→ About this task
Among the entries below, find the lines with the word "interstitial" and copy them.

Collected data entries:
Relaxed point defects in S4Zr8O8Se3Te (P4mm)

Each is one defect in a periodic cell, named by the atoms that it adds and removes. Nearby atoms may have rearranged, and its site needn't be the most stable one. Unless it was free, the lattice is the bulk crystal's, which may come from another functional.

One interstitial H atom (HO32S16Se12Te4Zr32, charge +1), loosely relaxed in r2SCAN+rVV10:
97
Lattice="10.0963 0 0 0 10.0963 0 0 0 14.8729" pbc="T T T"
S 0.001 0 0.824
S 5.048 -0.001 0.823
S 2.524 2.523 0.816
S 7.572 2.523 0.824
S 0 5.047 0.823
S 5.047 5.046 0.823
S 2.524 7.571 0.824
S 7.572 7.571 0.822
Zr 2.524 -0.001 1.944
Zr -0.001 2.524 1.944
Zr 5.048 2.523 1.944
Zr 2.524 5.048 1.944
Zr 7.572 5.049 1.95
Zr 5.05 7.571 1.95
Zr 10.094 7.571 1.951
Zr 7.572 10.094 1.95
O 1.261 1.26 3.19
O 3.788 1.259 3.193
O 6.31 1.264 3.2
O 8.835 1.263 3.203
O 1.261 3.787 3.192
O 3.787 3.787 3.19
O 6.31 3.783 3.202
O 8.834 3.783 3.2
O 1.264 6.31 3.2
O 3.784 6.309 3.203
O 6.311 6.311 3.199
O 8.834 6.31 3.202
O 1.265 8.834 3.203
O 3.783 8.834 3.2
O 6.312 8.832 3.201
O 8.833 8.833 3.199
Zr 2.524 2.524 4.419
Zr 7.572 2.524 4.445
Zr 5.05 5.049 4.436
Zr 10.095 5.049 4.436
Zr 2.524 7.572 4.446
Zr 5.05 10.094 4.436
Zr 10.095 10.094 4.436
Zr 7.572 7.572 4.454
Se 2.525 0.014 5.838
Se 7.573 0.002 5.838
Se 0.014 2.524 5.838
Se 5.034 2.523 5.838
Se 2.524 5.034 5.837
Se 7.571 5.044 5.839
Se 0.004 7.571 5.839
Se 5.045 7.571 5.839
H 2.521 2.507 7.692
Te 0.002 0.004 8.747
Te 5.044 0.001 8.748
Te 5.048 5.049 8.746
Te 10.095 5.047 8.746
Se 7.571 2.524 9.044
Se 2.522 7.573 9.043
Se 7.572 7.571 9.038
Se 2.522 2.519 9.166
Zr 7.571 5.056 10.435
Zr 5.056 7.572 10.435
Zr 10.087 7.572 10.435
Zr 7.571 10.087 10.435
Zr 5.113 2.524 10.474
Zr 10.03 2.522 10.475
Zr 2.524 5.112 10.474
Zr 2.522 10.03 10.475
O 1.257 1.258 11.635
O 3.787 1.26 11.632
O 1.26 3.786 11.631
O 3.788 3.789 11.633
O 6.314 1.254 11.684
O 8.827 1.255 11.685
O 6.316 3.791 11.685
O 8.828 3.794 11.684
O 1.253 6.315 11.683
O 3.791 6.315 11.685
O 6.303 6.304 11.67
O 8.839 6.304 11.672
O 1.255 8.827 11.686
O 3.792 8.828 11.684
O 6.305 8.838 11.672
O 8.839 8.84 11.67
Zr 2.523 2.523 12.916
Zr 10.093 5.05 12.941
Zr 5.05 5.05 12.942
Zr 7.572 7.571 12.925
Zr 5.05 10.093 12.941
Zr 10.093 10.093 12.943
Zr 7.572 2.523 12.955
Zr 2.523 7.571 12.955
S 2.524 0.006 14.039
S 0.006 2.524 14.039
S 5.041 2.523 14.039
S 2.523 5.04 14.039
S 7.571 5.049 14.053
S 5.049 7.571 14.053
S 10.094 7.571 14.054
S 7.572 10.094 14.054

One interstitial H atom (HO32S16Se12Te4Zr32, charge -1), relaxed in r2SCAN+rVV10:
97
Lattice="10.0963 0 0 0 10.0963 0 0 0 14.8729" pbc="T T T"
S -0.001 0.002 0.822
S 5.044 0.002 0.822
S 2.521 2.524 0.817
S 7.569 2.526 0.822
S 10.094 5.05 0.826
S 5.045 5.05 0.826
S 2.521 7.576 0.818
S 7.569 7.575 0.822
Zr 2.522 0.002 1.931
Zr 7.57 0.002 1.936
Zr 5.045 2.525 1.934
Zr 10.094 2.525 1.934
Zr 2.522 5.05 1.934
Zr 7.57 5.05 1.937
Zr 5.045 7.574 1.934
Zr 10.094 7.574 1.934
O 1.26 1.265 3.19
O 3.785 1.264 3.194
O 6.308 1.264 3.193
O 8.833 1.263 3.197
O 1.261 3.786 3.195
O 3.783 3.787 3.192
O 6.31 3.787 3.196
O 8.831 3.787 3.194
O 1.261 6.312 3.192
O 3.784 6.311 3.195
O 6.309 6.312 3.193
O 8.832 6.311 3.197
O 1.26 8.834 3.193
O 3.783 8.835 3.19
O 6.308 8.835 3.196
O 8.832 8.835 3.193
Zr 0.001 0.001 4.43
Zr 5.044 0.001 4.43
Zr 2.522 2.524 4.436
Zr 7.57 2.525 4.439
Zr 5.046 5.049 4.429
Zr 10.095 5.049 4.429
Zr 2.522 7.575 4.436
Zr 7.57 7.574 4.439
Se 2.522 0.001 5.817
Se 7.569 0.001 5.826
Se 5.046 2.529 5.829
Se 10.094 2.529 5.83
Se 2.522 5.05 5.83
Se 7.569 5.05 5.831
Se 5.046 7.569 5.829
Se 10.094 7.57 5.83
H 2.518 0.004 8.554
Te 5.109 0.002 8.752
Te 10.027 0.006 8.751
Te 5.062 5.05 8.753
Te 10.075 5.056 8.753
Se 2.52 2.599 9.047
Se 2.521 7.503 9.046
Se 7.569 2.544 9.053
Se 7.568 7.558 9.054
Zr 2.521 0.002 10.359
Zr 7.568 0.002 10.429
Zr 0.004 2.521 10.439
Zr 5.034 2.518 10.438
Zr 2.52 5.051 10.419
Zr 7.568 5.051 10.442
Zr 0.007 7.584 10.438
Zr 5.037 7.58 10.44
O 1.242 1.273 11.669
O 3.797 1.273 11.675
O 6.303 1.265 11.682
O 8.833 1.266 11.684
O 1.25 3.798 11.683
O 3.791 3.799 11.681
O 6.302 3.793 11.681
O 8.836 3.795 11.677
O 1.25 6.303 11.681
O 3.791 6.303 11.683
O 6.301 6.307 11.677
O 8.835 6.307 11.68
O 1.244 8.827 11.675
O 3.799 8.828 11.669
O 6.305 8.836 11.685
O 8.833 8.838 11.682
Zr 0.003 0.002 12.911
Zr 5.037 0.002 12.912
Zr 2.52 2.522 12.897
Zr 7.569 2.525 12.915
Zr 5.043 5.05 12.931
Zr 10.095 5.051 12.93
Zr 2.521 7.579 12.897
Zr 7.569 7.576 12.915
S 2.521 0.002 14.039
S 7.569 0.002 14.052
S 5.046 2.528 14.055
S 10.092 2.528 14.054
S 2.52 5.05 14.052
S 7.569 5.05 14.053
S 5.046 7.574 14.054
S 10.092 7.573 14.055

One interstitial H atom (HO32S16Se12Te4Zr32, atomic moments summing to 0.6 μB), loosely relaxed in r2SCAN+rVV10:
97
Lattice="10.0963 0 0 0 10.0963 0 0 0 14.8729" pbc="T T T"
S 0.002 0.002 0.823
S 5.048 0.002 0.824
S 2.525 2.526 0.818
S 7.573 2.526 0.82
S 0.001 5.05 0.825
S 5.051 5.051 0.825
S 2.526 7.575 0.817
S 7.574 7.575 0.82
Zr 2.526 0.002 1.937
Zr 7.574 0.002 1.939
Zr 0.001 2.526 1.939
Zr 5.05 2.527 1.939
Zr 2.526 5.05 1.938
Zr 7.573 5.05 1.941
Zr 0.002 7.574 1.938
Zr 5.05 7.574 1.939
O 1.264 1.266 3.193
O 3.789 1.264 3.196
O 6.313 1.265 3.194
O 8.836 1.264 3.197
O 1.265 3.787 3.196
O 3.787 3.788 3.194
O 6.313 3.787 3.198
O 8.835 3.787 3.194
O 1.265 6.313 3.192
O 3.788 6.311 3.196
O 6.313 6.313 3.195
O 8.836 6.312 3.197
O 1.265 8.835 3.195
O 3.788 8.836 3.192
O 6.314 8.835 3.197
O 8.835 8.836 3.193
Zr 0.002 0.002 4.426
Zr 5.052 0.002 4.43
Zr 2.527 2.528 4.44
Zr 7.574 2.527 4.444
Zr 0.003 5.05 4.431
Zr 5.05 5.05 4.434
Zr 2.527 7.572 4.439
Zr 7.574 7.574 4.444
Se 2.534 0.001 5.821
Se 7.576 0.002 5.832
Se 0.005 2.528 5.829
Se 5.05 2.526 5.832
Se 2.525 5.05 5.831
Se 7.577 5.05 5.83
Se 0.007 7.572 5.826
Se 5.05 7.575 5.831
H 2.036 10.065 8.514
Te 5.042 0.004 8.736
Te 10.082 5.056 8.749
Te 0.051 10.088 8.678
Te 5.08 5.048 8.755
Se 7.594 2.485 9.044
Se 7.589 7.624 9.041
Se 2.505 2.595 9.051
Se 2.532 7.516 9.051
Zr 2.523 0.002 10.421
Zr 0.009 2.534 10.439
Zr 5.041 2.524 10.442
Zr 2.526 5.05 10.426
Zr 7.578 5.05 10.445
Zr 0.014 7.57 10.44
Zr 5.044 7.576 10.435
Zr 7.545 0.004 10.472
O 1.247 1.267 11.665
O 3.792 1.269 11.672
O 6.296 1.261 11.682
O 8.84 1.258 11.662
O 1.253 3.798 11.682
O 3.795 3.797 11.675
O 6.31 3.789 11.668
O 8.839 3.796 11.672
O 1.255 6.303 11.676
O 3.797 6.305 11.678
O 6.311 6.31 11.664
O 8.84 6.31 11.673
O 1.253 8.833 11.67
O 3.795 8.835 11.67
O 6.299 8.841 11.683
O 8.843 8.846 11.658
Zr 0.004 0.002 12.929
Zr 5.036 0.002 12.938
Zr 2.523 2.528 12.913
Zr 7.575 2.527 12.922
Zr 0.002 5.051 12.938
Zr 5.05 5.051 12.932
Zr 2.527 7.573 12.913
Zr 7.575 7.574 12.921
S 2.522 0.003 14.041
S 7.574 0.002 14.044
S 5.05 2.529 14.05
S 10.094 2.525 14.048
S 2.526 5.05 14.049
S 7.572 5.051 14.047
S 5.052 7.574 14.049
S 10.095 7.576 14.047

→ Answer to this task
One interstitial H atom (HO32S16Se12Te4Zr32, charge +1), loosely relaxed in r2SCAN+rVV10:
One interstitial H atom (HO32S16Se12Te4Zr32, charge -1), relaxed in r2SCAN+rVV10:
One interstitial H atom (HO32S16Se12Te4Zr32, atomic moments summing to 0.6 μB), loosely relaxed in r2SCAN+rVV10:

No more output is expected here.